Show the lines below where "spin" occurs.

Start of Block

Estimates from a network trained on simulations for materials that may not exist (not simulated directly):

| Crystal | Symmetry | System | Functional | Remark | Result |
|---|---|---|---|---|---|
| cubic gallium nitride | #216 | Fe substituting for Ga | ML-HSE | further charges may be stable | charge-state transition level (0/1−) referenced to the VBM 2.74 eV |
| orthorhombic AlCu₂La | #62 | - | ML-r²SCAN | - | plasma frequency 2.47 eV |
| monoclinic ZnMgCuTe₃ | #12 | - | ML-HSE | - | predicted E_g 0.00 eV |
| orthorhombic Sn₂Sr₅As₆ | #55 | Sn self-interstitial, Δμ at the growth limit of lowest defect ΔH_f | ML-r2SCAN+rVV10 with HSE06 band edges | further charges may be stable | energy of defect formation with the Fermi level at the gap centre 2.31 eV |
| amorphous SiO2/HfO2 with an oxide layer of 75% Gd and 25% Tb | - | - | ML-r²SCAN | a learned potential made the glass; this method failed a lab check; the HfO2 is largely crystalline | ΔV_th -0.440 V |
| monoclinic magnesium scandium sulfide | #5 | neutral missing Sc atom, in the scandium-rich limit | ML-r²SCAN | - | defect formation energy 8.60 eV |
| Cd3O3Sb4 | Amm2 | - | ML-r²SCAN | - | heat of formation -0.70 eV atom⁻¹ |
| amorphous B62Al38 oxynitride with 24% N | - | - | ML-r2SCAN with HSE06's shift | a learned potential made the glass; this method failed a lab check | predicted Tauc-plot optical bandgap 5.51 eV |
| Mg5Cu6Ge3Se2O20 | C2 | - | ML-r²SCAN | - | m_e* 2.51 m_e |
| Ga₀.₅₄Te₀.₁₈S₀.₁₅Se₀.₁₃ glass | - | - | ML-r²SCAN | a learned potential made the glass | low-frequency dielectric constant 15.2 |
| Ba4OBr6 | P63mc | - | ML-r2SCAN+rVV10 | - | m_e* 0.50 m_e |
| S₀.₅₅As₀.₂₅Si₀.₂ glass | - | - | ML-r2SCAN+D3 | a learned potential made the glass | formation energy -0.37 eV atom⁻¹ |
| tetragonal Bi₂ZnSr₂Ba₂As₂ | #137 | - | ML-r2SCAN+rVV10 | - | predicted E_g 0.00 eV |
| Co₀.₅₇Ge₀.₃₉B₀.₀₄ glass | - | - | ML-r²SCAN | a learned potential made the glass | mass per unit volume 8.23 g/cc |
| (1 0 0)-oriented cubic AuCa₆Sr₂ surface | #225 | - | ML-r²SCAN | - | electron work function 2.69 eV |
| tetragonal CoSn₂ (101)/cubic InP (110) interface | - | - | ML-r2SCAN+rVV10 | this method failed a lab check | ideal work of separation (W_sep) 0.92 J m⁻² |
{"formula": "Cmc21 Ge2ON2(110) on F-43m InP(111)A, fit 3", "xc": "ML-r2SCAN+rVV10 with HSE06 band edges", "valence offset (film less substrate) [eV]": -1.9}
{"formula": "In0.75Ga0.25As0.1875P0.8125/In0.25Ga0.75As0.25Sb0.75 heterostructure, pseudomorphic on InP(001)", "xc": "ML-HSE06 with spin–orbit coupling", "remark": "this method failed a lab check", "hole barrier from the first layer into the second [eV]": -1.0}
{"formula": "Ga3Zr electrode on alumina", "xc": "ML-r2SCAN meta-GGA", "remark": "a learned potential made the glass", "unrelaxed work of separation [J/m²]": 0.8}
{"formula": "C2/m CuAl(10-1) on P2/c InNbO4(110)", "xc": "ML-r2SCAN+rVV10", "remark": "this method failed a lab check", "work of separation [J/m²]": 1.8}
{"formula": "MnCoRh6", "sg": "R3", "xc": "ML-r2SCAN meta-GGA", "plasma frequency [eV]": 3.8}
{"formula": "lanthanum scandate (010) covered by calcium(001)", "xc": "ML-r2SCAN+rVV10", "remark": "this method failed a lab check", "work of separation [J/m²]": 2.0}
{"formula": "MoNb2Te4", "sg": "Cm, monoclinic", "xc": "ML-r2SCAN+rVV10", "estimated band gap [eV]": 0.0}
{"formula": "NbAgTeO6", "sg": "C2/c, monoclinic", "case": "at 300 K", "xc": "ML-r2SCAN meta-GGA", "isotopically pure lattice thermal conductivity [W/(m K)]": 1.9}
{"formula": "Cu(111) on B-ended AlB2(0001) (aluminium diboride structure)", "xc": "ML-r2SCAN+rVV10", "remark": "this method failed a lab check", "work of separation [J/m²]": 3.3}
{"formula": "ScTl5S4", "sg": "C2/m, monoclinic", "xc": "ML-r2SCAN meta-GGA", "electronic permittivity by r2SCAN": 10}
{"formula": "ordered Mg0.5Cd0.5GeAs2", "sg": "I-4, tetragonal", "case": "zinc interstitial (Zn_i)", "xc": "an ML model of the study of a defect (r2SCAN+rVV10, against HSE06's band edges)", "remark": "further charges may be stable", "defect's formation energy in mid-gap, under the growth that favours it [eV]": 2.0}
{"formula": "Ca10BaH4N6", "sg": "I-42m, tetragonal", "xc": "ML-r2SCAN meta-GGA", "static dielectric constant": 20}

# Approximate values from a learned model for materials that may not exist

compound; space group; case; functional; ionization potential (IP) [eV]
AgAl2F7 (112); Imma, No. 74; from the bulk band edges; ML-DFT-HSE06; 9.07
Al2In6S6Sb2Se5 (001); P21/m, No. 11; from the bulk band edges; ML-DFT-HSE06; 5.86
RbNaTiO3; C2/c; (010) surface, from the bulk band edges; ML-DFT-HSE06; 4.60
Hg2MgO3 (100); Imm2, No. 44; from the bulk band edges; ML-DFT-HSE06; 6.52
Ca4Hf2O12SnSr2 (001); P-1, No. 2; from the bulk band edges; ML-DFT-HSE06; 5.60
MgTe (21-30); P63mc, No. 186; from the bulk band edges; ML-DFT-r2SCAN; 6.20
CaZn(CO3)2; R-3; (0001) surface, from the bulk band edges; ML-DFT-r2SCAN; 6.89
S2Th (001); Pnma, No. 62; from the bulk band edges; ML-r2SCAN+rVV10; 5.11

## BaPd(010) (Cmcm)/NiSb2(101) (Pnnm) interface
ML-r2SCAN+rVV10 results
ΔΦ (film relative to the substrate): -2.58 eV

## C2/m TaAs2(20-1) on Im-3m Nb(100), fit 4
ML-r2SCAN+rVV10 results
ΔΦ (film relative to the substrate): 1.50 eV

## Au(111) (Fm-3m)/ThN(100) (Fm-3m) interface
ML-r2SCAN+rVV10 results
ΔΦ (film relative to the substrate): 2.85 eV

## TaC(100) (Fm-3m)/Rh2P(110) (Fm-3m) interface
ML-r2SCAN+rVV10 results
ΔΦ (film relative to the substrate): -1.26 eV

## Sc5Ge3(10-11) (P63/mcm)/MoTe2(001) (P21/m) interface
ML-r2SCAN+rVV10 results
ΔΦ (film relative to the substrate): -1.66 eV

## TiN(100) (Fm-3m)/Ti3SiC2(10-12) (P63/mmc) interface, lattice match 3
ML-r2SCAN+rVV10 results
ΔΦ (film relative to the substrate): -1.53 eV

## P4/mbm YB4(100) on P63/mmc Er(10-11), fit 4
ML-r2SCAN+rVV10 results
ΔΦ (film relative to the substrate): 0.56 eV

## NdPt2(100) (Fd-3m)/V3Si(100) (Pm-3n) interface
ML-r2SCAN+rVV10 results
ΔΦ (film relative to the substrate): 0.23 eV

## Ta2Si(101) (I4/mcm)/LaPt2(111) (Fd-3m) interface
ML-r2SCAN+rVV10 results
ΔΦ (film relative to the substrate): 0.24 eV

## V(110) (Im-3m)/MnPt(001) (P4/mmm) interface
ML-r2SCAN+rVV10 results
ΔΦ (film relative to the substrate): 0.14 eV

## P63/mmc PtSn(10-10) on Fm-3m Au(100)
ML-r2SCAN+rVV10 results
ΔΦ (film relative to the substrate): -0.66 eV

## Ni(111) (Fm-3m)/Zr3O(10-11) (R-3c) interface
ML-r2SCAN+rVV10 results
ΔΦ (film relative to the substrate): 1.78 eV

## R-3c LaCuO3(01-12) on Fm-3m Ir(100)
ML-r2SCAN+rVV10 results
ΔΦ (film relative to the substrate): 0.40 eV

## NbAs2(001) (C2/m)/Al(100) (Fm-3m) interface
ML-r2SCAN+rVV10 results
ΔΦ (film relative to the substrate): -0.26 eV

## LaS(100) (Fm-3m)/Nb3B4(001) (Immm) interface
ML-r2SCAN+rVV10 results
ΔΦ (film relative to the substrate): -2.12 eV

## NbAu2(11-20) (P6/mmm)/Cr3Si(100) (Pm-3n) interface
ML-r2SCAN+rVV10 results
ΔΦ (film relative to the substrate): 0.85 eV

## CuAl2(211) (I4/mcm)/Pt2Ge3(100) (Pnma) interface
ML-r2SCAN+rVV10 results
ΔΦ (film relative to the substrate): -0.28 eV

## AuSn4(010) (Ccce)/Mn2Au(103) (I4/mmm) interface
ML-r2SCAN+rVV10 results
ΔΦ (film relative to the substrate): -0.32 eV

## TaSb2(20-1) (C2/m)/NiSi(001) (Pnma) interface
ML-r2SCAN+rVV10 results
ΔΦ (film relative to the substrate): 0.29 eV

## LaRh(010) (Cmcm)/SrNbO3(010) (Pnma) interface
ML-r2SCAN+rVV10 results
ΔΦ (film relative to the substrate): 0.65 eV

## Im-3m W(100) on Fm-3m TaN(100)
ML-r2SCAN+rVV10 results
ΔΦ (film relative to the substrate): 1.26 eV

## HfN(100) (Fm-3m)/CuAl2(101) (I4/mcm) interface
ML-r2SCAN+rVV10 results
ΔΦ (film relative to the substrate): -2.50 eV

## WC(10-10) (P-6m2)/ScPd3(110) (Pm-3m) interface
ML-r2SCAN+rVV10 results
ΔΦ (film relative to the substrate): 1.15 eV

## Mo5Si3(101) (I4/mcm)/Cu(111) (Fm-3m) interface
ML-r2SCAN+rVV10 results
ΔΦ (film relative to the substrate): -0.46 eV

Surrogate-model predictions for materials that may not exist.

Calculations on the (010) surface of ZnS (space group Pnma) with ML-r²SCAN+D4 yield a valence band maximum below the vacuum level of 6.3 eV.

With ML-HSE06, we obtain for LaBi₂O₄Br (space group P1̄, No. 2) an optical dielectric constant of 4.8.

With ML-HSEsol, we obtain for BaHg₁₂Cd₃Te₁₆ (space group I4̄3m, No. 217) a formation energy per atom of -0.4 eV per atom.

With ML-HSE06 + spin-orbit coupling, we obtain for the junction between InₓGa₁₋ₓN (x = 0.125) and InₓAl₁₋ₓN (x = 0.125), (0001) orientation, at the in-plane lattice constant of Mg₀.₀₆₂₅Zn₀.₉₃₇₅O (remark: this method failed a lab check) an Ec(In₀.₁₂₅Al₀.₈₇₅N) - Ec(In₀.₁₂₅Ga₀.₈₇₅N) of 1.0 eV.

Calculations on K on AlGaN2(000-1) with ML-r2SCAN yield an interfacial energy γ of 1.9 J m⁻².

Calculations on TcTeICl (space group P2₁/m, No. 11) with ML-r²SCAN+rVV10 yield a κL (avg., isotopically pure, 300 K, r2SCAN-BTE) of 3.1 W/m-K.

Calculations on amorphous Al38Se33S29 with ML-r²SCAN+rVV10 (remark: a learned potential made the glass) yield an elastic modulus of 40 GPa.

With ML-r2SCAN, we obtain for Ca₅Ge₂N₆ (space group C2/m, No. 12) a direction-averaged coefficient of linear thermal expansion (CLTE) at 300 K of 11 ppm/K.

With ML-HSE06, we obtain for the (101) Mg₆Si₄C₄O₇ surface (space group Cm, No. 8) (from the bulk band edges) a valence band maximum below the vacuum level of 4.4 eV.

With ML-r2SCAN, we obtain for the (100) surface of Hf5Ti7N16 (space group Amm2) a valence band maximum below the vacuum level of 5.3 eV.

With ML-r²SCAN+rVV10, we obtain for amorphous Ge₀.₆₄Ta₀.₃₁Hf₀.₀₅O₂.₁₆ (remark: a learned potential made the glass) an elastic modulus of 65 GPa.

Calculations on the ZrC (100)–single-layer PtSe₂ interface with ML-r²SCAN+rVV10 yield an ideal work of separation (unrelaxed) of 0.8 J m⁻².

Calculations on ZnCdS₂ (space group R3m, No. 160) (at 300 kelvin) with ML-r2SCAN yield a monoisotopic lattice thermal conductivity of 11 W/m-K.

Calculations on Sr2MgZn (space group P4/mmm) with ML-r2SCAN yield a formation energy per atom of -0.1 eV per atom.

Calculations on Mn₄Co₂Bi₄As₂O₁₅ (space group Cmcm, No. 63) with ML-r²SCAN+U yield a formation energy per atom of -1.6 eV per atom.

Calculations on AlAs0.375P0.625/In0.1875Al0.3125Ga0.5P on GaP(001) with ML-HSE06 + spin-orbit coupling (remark: this method failed a lab check) yield an Ev(AlAs₀.₃₇₅P₀.₆₂₅) - Ev(In₀.₁₈₇₅Al₀.₃₁₂₅Ga₀.₅P) of -0.2 eV.

Calculations on Ti₆Pd₅Ru₃Rh₁₀ (space group Cm, No. 8) with ML-r2SCAN yield a predicted energy gap of 0.0 eV.

Calculations on Mg₃Cu₂O₄Br₂ (space group I4/mmm, No. 139) with ML-r²SCAN+rVV10 and HSE06 yield a static relative permittivity of 9.

Calculations on HfCe₃Pt₄ (space group P4/mmm, No. 123) with ML-r2SCAN yield an intraband plasma frequency of 3.8 eV.

With ML-r2SCAN, we obtain for amorphous Fe₀.₆B₀.₂₉Ta₀.₁₁ (remark: a learned potential made the glass; the modulus is about 15% above a fully relaxed glass's) an elastic modulus of 200 GPa.

With ML-r2SCAN, we obtain for BaMg₆In₂ (space group P4/mmm, No. 123) an intraband plasma frequency of 4.9 eV.

With ML-GW (G₀W₀@r²SCAN), we obtain for Al₃Ag₇F₁₇ (space group Pna2₁, No. 33) a predicted energy gap of 2.3 eV.

Calculations on the (010) Li₂ErInCl₆ surface (space group P2/c, No. 13) with ML-r²SCAN+rVV10 yield a surface energy of 0.2 J m⁻².

With ML-r²SCAN+rVV10, we obtain for amorphous Si₀.₆₃B₀.₂₂Al₀.₁₅O₁.₈₁ (remark: a learned potential made the glass) an elastic modulus of 59 GPa.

Predictions of a model fitted to DFT for real and hypothetical materials (not first-principles results).

Compound	Space group	Method	High-frequency dielectric constant ε_∞
Cs8AlSi4Au3	P61	ML-DFT-r2SCAN	6.6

Properties predicted by machine learning for known or invented materials (not simulated directly)

1. orthorhombic AlGaN2(110) [wurtzite (10-10)] grown on tetragonal SnO2(100): ML-r2SCAN+rVV10 with HSE06 band edges valence offset (film less substrate) 1.41 eV
2. amorphous ZrTeS (atomic ratio Zr:Te:S = 19:20:61): ML-r2SCAN+rVV10 (remark: a learned potential made the glass) formation energy -0.64 eV/atom
3. Er5Si3/Si(001) metal-semiconductor junction, with Zn segregated at the interface: ML-r2SCAN with HSE06 band edges (remark: this method failed a lab check; 4f levels left out) electron barrier 0.21 eV
4. triclinic Mo2NaO8Tl3 (P1, #1): ML-r2SCAN meta-GGA bulk modulus 25.4 GPa
5. monoclinic CrNaP2S6 (P21/c, #14), F-for-S substitution: ML-HSE06 hybrid DFT (remark: further charges may be stable) transition level above valence band (+1/0) 1.56 eV
6. hexagonal Cr2AlC(0001)/trigonal SiO2(01-11): ML-r2SCAN+rVV10 with HSE06 band edges (remark: this method failed a lab check) electron barrier 2.78 eV
7. tetragonal Na2SnTe4Zn (I-4, #82), (001) facet: ML-r2SCAN+rVV10 surface energy 0.36 J/m²
8. orthorhombic Al2As2BeGa2S5Zn (Imm2, #44), interstitial Ga: ML-r2SCAN with HSE06 band edges (remark: further charges may be stable) transition level above valence band (0/-1) 2.26 eV
9. trigonal AlC6GaN10 (P-3m1, #164), (0001) facet, from the bulk band edges: ML-r2SCAN+rVV10 ionization potential 6.94 eV
10. Ni(111) coating on BaO(110): ML-r2SCAN+rVV10 with HSE06 band edges electron barrier 0.81 eV
11. rhombohedral Ba2N4SnTi (R-3m, #166): ML-r2SCAN+rVV10 shear modulus 52 GPa
12. Fm-3m NaCl(110) on Ia-3d Y3Al5O12(100): ML-r2SCAN+rVV10 with HSE06 band edges valence offset (film less substrate) -0.34 eV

Estimates, from a fitted model

Columns: ML-estimated optical refractive index; ML-estimated Debye temperature [K]
Cs2NiH12Te2O14: 1.6 285
P2_1/m Bi2AsIO4: 2.5 198
Sr4ZrP4: 3.0 290
H2PbBO2F3: 1.7 292
SnSb2Cd: 3.3 197
CeTl5Zn2N12O24: 1.9 215
CsF5Li2Pd: 1.5 263
Rb1.8Na0.2NiO2: 1.7 214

Neural-network predictions for known or invented materials (not simulated directly):

With ML-hybrid DFT (HSE06), we obtain for SrMg5S6 in #12 a high-frequency relative permittivity of 4.9.
Calculations on the Ca2CoF7 (001) surface in #62 with ML-DFT (r2SCAN) yield an ionization potential of 7.8 eV.
Calculations on amorphous Si-Zn-Hf-O-N (cation ratio Si:Zn:Hf = 43:33:24, N/(N+O) = 0.47) with ML-DFT (r2SCAN) (remark: a learned potential made the glass) yield a total dielectric constant (electronic + ionic) of 13.
Calculations on a N-for-O substitution in Ag2Zr(SeO3)2F2 in #64 with ML-r²SCAN with HSE06 band edges (remark: further charges may be stable) yield a transition level ε(0/1+) measured from the VBM of 0.6 eV.
Calculations on In0.8125Ga0.1875As/Zn0.9375Mg0.0625S0.3125Se0.6875 on GaAs(110) with ML-HSE06 + SOC (remark: this method failed a lab check) yield a VBO (In0.8125Ga0.1875As relative to Zn0.9375Mg0.0625S0.3125Se0.6875) of 1.5 eV.
With ML-r²SCAN+rVV10 with HSE06 band edges, we obtain for a Ta (110) coating on LiF (110) (rock salt type) an n-type barrier height of 4.9 eV.
Calculations on Mg8TeS7 in F-43m (at 300 K) with ML-r²SCAN+rVV10 yield a lattice thermal conductivity κl in the absence of isotopic disorder of 14 W m⁻¹ K⁻¹.
Calculations on Sr3Fe/SiO2 with ML-DFT (r2SCAN) (remark: a learned potential made the glass; this method failed a lab check) yield an EWF of 2.9 eV.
Estimates from a network trained on simulations for real and hypothetical materials (not simulated directly):

At the ML-HSE06 level, amorphous Ga82Sc18 oxynitride with 19% N (remark: a learned potential made the glass) shows a predicted bandgap with tail states of 3.55 eV.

Machine-learning estimates for known or invented materials.

We ran ML-r2SCAN with HSE06's shift on amorphous Zn50Si36Al14 oxide (remark: a learned potential made the glass; this method failed a lab check) and found that its estimated Tauc gap is 3.98 eV.
We ran ML-r2SCAN with HSE06's shift on amorphous ZrO2–La2O3–SiO2–HfO2 (71.3 mol% ZrO2, 6.4 mol% La2O3, 12.8 mol% SiO2, 9.6 mol% HfO2) (remark: a learned potential made the glass; this method failed a lab check) and found that its estimated Tauc gap is 5.27 eV.
We ran ML-r2SCAN with HSE06's shift on amorphous Si73Mo27 oxynitride with 47% N (remark: a learned potential made the glass; this method failed a lab check) and found that its estimated Tauc gap is 3.38 eV.
When amorphous Al0.81Y0.11P0.08O0.65N0.62 is calculated with ML-r2SCAN with HSE06's shift (remark: a learned potential made the glass; this method failed a lab check), the estimated Tauc gap is 4.41 eV.
We ran ML-r2SCAN with HSE06's shift on amorphous Al0.53Si0.47O1.28N0.3 (remark: a learned potential made the glass; this method failed a lab check) and found that its estimated Tauc gap is 5.61 eV.
We ran ML-r2SCAN with HSE06's shift on amorphous As66S13Sb12P9 (remark: a learned potential made the glass; this method failed a lab check) and found that its estimated Tauc gap is 0.65 eV.
We ran ML-r2SCAN with HSE06's shift on amorphous S57Sn19Se24 (remark: a learned potential made the glass; this method failed a lab check) and found that its estimated Tauc gap is 1.52 eV.
When amorphous Sb40S39Te21 is calculated with ML-r2SCAN with HSE06's shift (remark: a learned potential made the glass; this method failed a lab check), the estimated Tauc gap is 1.15 eV.
When amorphous HfO2-TiO2-SiO2 (molar ratio 46:43:11) is calculated with ML-r2SCAN with HSE06's shift (remark: a learned potential made the glass; this method failed a lab check), the estimated Tauc gap is 4.26 eV.
We ran ML-r2SCAN with HSE06's shift on amorphous Ta41As26Se20Ge13 (remark: a learned potential made the glass; this method failed a lab check) and found that its estimated Tauc gap is 2.07 eV.
We ran ML-r2SCAN with HSE06's shift on amorphous B2O3–Li2O (73 mol% B2O3, 27 mol% Li2O) (remark: a learned potential made the glass; this method failed a lab check) and found that its estimated Tauc gap is 7.46 eV.
When amorphous Mg0.38Te0.33Si0.24La0.05O0.76N0.55 is calculated with ML-r2SCAN with HSE06's shift (remark: a learned potential made the glass; this method failed a lab check), the estimated Tauc gap is 3.30 eV.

End of Block

- [OUTPUT BELOW]:
{"formula": "In0.75Ga0.25As0.1875P0.8125/In0.25Ga0.75As0.25Sb0.75 heterostructure, pseudomorphic on InP(001)", "xc": "ML-HSE06 with spin–orbit coupling", "remark": "this method failed a lab check", "hole barrier from the first layer into the second [eV]": -1.0}
With ML-HSE06 + spin-orbit coupling, we obtain for the junction between InₓGa₁₋ₓN (x = 0.125) and InₓAl₁₋ₓN (x = 0.125), (0001) orientation, at the in-plane lattice constant of Mg₀.₀₆₂₅Zn₀.₉₃₇₅O (remark: this method failed a lab check) an Ec(In₀.₁₂₅Al₀.₈₇₅N) - Ec(In₀.₁₂₅Ga₀.₈₇₅N) of 1.0 eV.
Calculations on AlAs0.375P0.625/In0.1875Al0.3125Ga0.5P on GaP(001) with ML-HSE06 + spin-orbit coupling (remark: this method failed a lab check) yield an Ev(AlAs₀.₃₇₅P₀.₆₂₅) - Ev(In₀.₁₈₇₅Al₀.₃₁₂₅Ga₀.₅P) of -0.2 eV.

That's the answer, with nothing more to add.